Whatever appears in the listing, return all of it exactly.
____
Computed values

PET-OMat-S (machine-learned potential) gives Ba4Au3 [C2/m] a volume of 43.7 Å³ per atom.
rVV10 predicts that NbPtS4 [P2/m] has a volume of 20.3 Å³ per atom.
MACE-MPA-0 (machine-learned potential) predicts that Sc6Bi3SbTe2 [C2] has a volume of 26.5 Å³ per atom.
HSE06 hybrid DFT predicts that LiCuGa2Se4 [I-42m] has a volume of 22.5 Å³ per atom.
r2SCAN meta-GGA gives AlB3P2As2 [P3m1] a volume of 14.6 Å³ per atom.
DFT-LDA predicts that Nb2RhAl3 [P63/mmc] has a volume of 15.0 Å³ per atom.
GGA-PBEsol predicts that CsAlSe2 [Ama2] has a volume of 37.2 Å³ per atom.
r2SCAN+D3(BJ) predicts that TeAsCl [P63mc] has a volume of 26.8 Å³ per atom.
PET-MAD-S 1.6 (machine-learned potential) predicts that Pd5Ag2Au2Sn3 [Imm2] has a volume of 17.3 Å³ per atom.
HSE06 hybrid DFT gives UPtGa [P-62m] a volume of 19.8 Å³ per atom.
r2SCAN+D4 predicts that ordered In0.6Ga0.4As0.2Sb0.8 [Imm2] has a volume of 30.9 Å³ per atom.
r2SCAN meta-GGA predicts that Tl2CrF6 [P-3m1] has a volume of 15.4 Å³ per atom.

When an As-on-C substitution (As_C) (site 2 of 3) in Ge₅C₃ [Cm] (doped with 11.1% arsenic) is calculated with DFT (r2SCAN), the density of states N(E) averaged over approximately E_F ± 0.4 eV is 0.153 states/eV per atom.
We ran DFT (LDA) on the (001) surface of TiAl2 [I41/amd] (12.1 Å film) and found that its N(E_F) is 0.383 states/eV per atom.
When a Ge-on-Si substitution (Ge_Si) (7-fold site) in NiTiSi₄ [R3̄m] (sublattice concentration 1/16) is calculated with DFT-PBEsol, the substitutional energy is 0.29 eV.
When a slab model of the (101) surface of PtPd (parent-cubic {111} orientation, with a thickness of about 11 Å) is calculated with DFT (LDA), the E_vac − E_F is 5.84 eV.
When Ca₆SiCO₂ [Fm3̄m] is calculated with MACE-MPA-0 (machine-learned potential), the K_0 is 62 GPa.
When a neutral Se vacancy (next to 1 Pt and 2 Sn) in a sheet of SnPtSe4 (under -2% of biaxial strain in its plane, 36-atom cell, from the pure elements) is calculated with DFT-PBEsol, the E_form is 1.52 eV.
When ordered GaP₀.₂As₀.₄Sb₀.₄ [Imm2] is calculated with PET-MAD-S 1.6 (machine-learned potential) (remark: without LO-TO splitting), the highest Γ-point phonon frequency is 337 1/cm.
When a (112̄0)-oriented surface of Sr₂H₃I [P3̄m1] (slab thickness = 8.5 Å) is calculated with DFT (r2SCAN), the electron affinity χ is 0.99 eV.
We ran DFT (r2SCAN) on the (110) surface of LiIrGa2 [Fm-3m] (4.3 Å film) and found that its surface energy σ is 1.05 J m-2.
When a (100)-oriented surface of NaCuO₂ (sodium cuprate(III)) [C2/m] (slab thickness = 8.6 Å) is calculated with PBE+U, the ionization potential is 5.72 eV.
When a (112̄0)-oriented surface of PbSi₅ [P3m1] (slab thickness = 8.0 Å) is calculated with DFT-PBEsol, the ionization potential is 4.86 eV.
We ran rSCAN on the neutral H interstitial (Hᵢ) in ordered Si₀.₅Ge₀.₅ [P2₁] (32-atom host supercell, Ge-rich regime) (remark: doubtful: it includes the strain energy of another functional's geometry) and found that its E_form is 1.62 eV.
____
## [TASK OUTPUT]
Computed values

PET-OMat-S (machine-learned potential) gives Ba4Au3 [C2/m] a volume of 43.7 Å³ per atom.
rVV10 predicts that NbPtS4 [P2/m] has a volume of 20.3 Å³ per atom.
MACE-MPA-0 (machine-learned potential) predicts that Sc6Bi3SbTe2 [C2] has a volume of 26.5 Å³ per atom.
HSE06 hybrid DFT predicts that LiCuGa2Se4 [I-42m] has a volume of 22.5 Å³ per atom.
r2SCAN meta-GGA gives AlB3P2As2 [P3m1] a volume of 14.6 Å³ per atom.
DFT-LDA predicts that Nb2RhAl3 [P63/mmc] has a volume of 15.0 Å³ per atom.
GGA-PBEsol predicts that CsAlSe2 [Ama2] has a volume of 37.2 Å³ per atom.
r2SCAN+D3(BJ) predicts that TeAsCl [P63mc] has a volume of 26.8 Å³ per atom.
PET-MAD-S 1.6 (machine-learned potential) predicts that Pd5Ag2Au2Sn3 [Imm2] has a volume of 17.3 Å³ per atom.
HSE06 hybrid DFT gives UPtGa [P-62m] a volume of 19.8 Å³ per atom.
r2SCAN+D4 predicts that ordered In0.6Ga0.4As0.2Sb0.8 [Imm2] has a volume of 30.9 Å³ per atom.
r2SCAN meta-GGA predicts that Tl2CrF6 [P-3m1] has a volume of 15.4 Å³ per atom.

When an As-on-C substitution (As_C) (site 2 of 3) in Ge₅C₃ [Cm] (doped with 11.1% arsenic) is calculated with DFT (r2SCAN), the density of states N(E) averaged over approximately E_F ± 0.4 eV is 0.153 states/eV per atom.
We ran DFT (LDA) on the (001) surface of TiAl2 [I41/amd] (12.1 Å film) and found that its N(E_F) is 0.383 states/eV per atom.
When a Ge-on-Si substitution (Ge_Si) (7-fold site) in NiTiSi₄ [R3̄m] (sublattice concentration 1/16) is calculated with DFT-PBEsol, the substitutional energy is 0.29 eV.
When a slab model of the (101) surface of PtPd (parent-cubic {111} orientation, with a thickness of about 11 Å) is calculated with DFT (LDA), the E_vac − E_F is 5.84 eV.
When Ca₆SiCO₂ [Fm3̄m] is calculated with MACE-MPA-0 (machine-learned potential), the K_0 is 62 GPa.
When a neutral Se vacancy (next to 1 Pt and 2 Sn) in a sheet of SnPtSe4 (under -2% of biaxial strain in its plane, 36-atom cell, from the pure elements) is calculated with DFT-PBEsol, the E_form is 1.52 eV.
When ordered GaP₀.₂As₀.₄Sb₀.₄ [Imm2] is calculated with PET-MAD-S 1.6 (machine-learned potential) (remark: without LO-TO splitting), the highest Γ-point phonon frequency is 337 1/cm.
When a (112̄0)-oriented surface of Sr₂H₃I [P3̄m1] (slab thickness = 8.5 Å) is calculated with DFT (r2SCAN), the electron affinity χ is 0.99 eV.
We ran DFT (r2SCAN) on the (110) surface of LiIrGa2 [Fm-3m] (4.3 Å film) and found that its surface energy σ is 1.05 J m-2.
When a (100)-oriented surface of NaCuO₂ (sodium cuprate(III)) [C2/m] (slab thickness = 8.6 Å) is calculated with PBE+U, the ionization potential is 5.72 eV.
When a (112̄0)-oriented surface of PbSi₅ [P3m1] (slab thickness = 8.0 Å) is calculated with DFT-PBEsol, the ionization potential is 4.86 eV.
We ran rSCAN on the neutral H interstitial (Hᵢ) in ordered Si₀.₅Ge₀.₅ [P2₁] (32-atom host supercell, Ge-rich regime) (remark: doubtful: it includes the strain energy of another functional's geometry) and found that its E_form is 1.62 eV.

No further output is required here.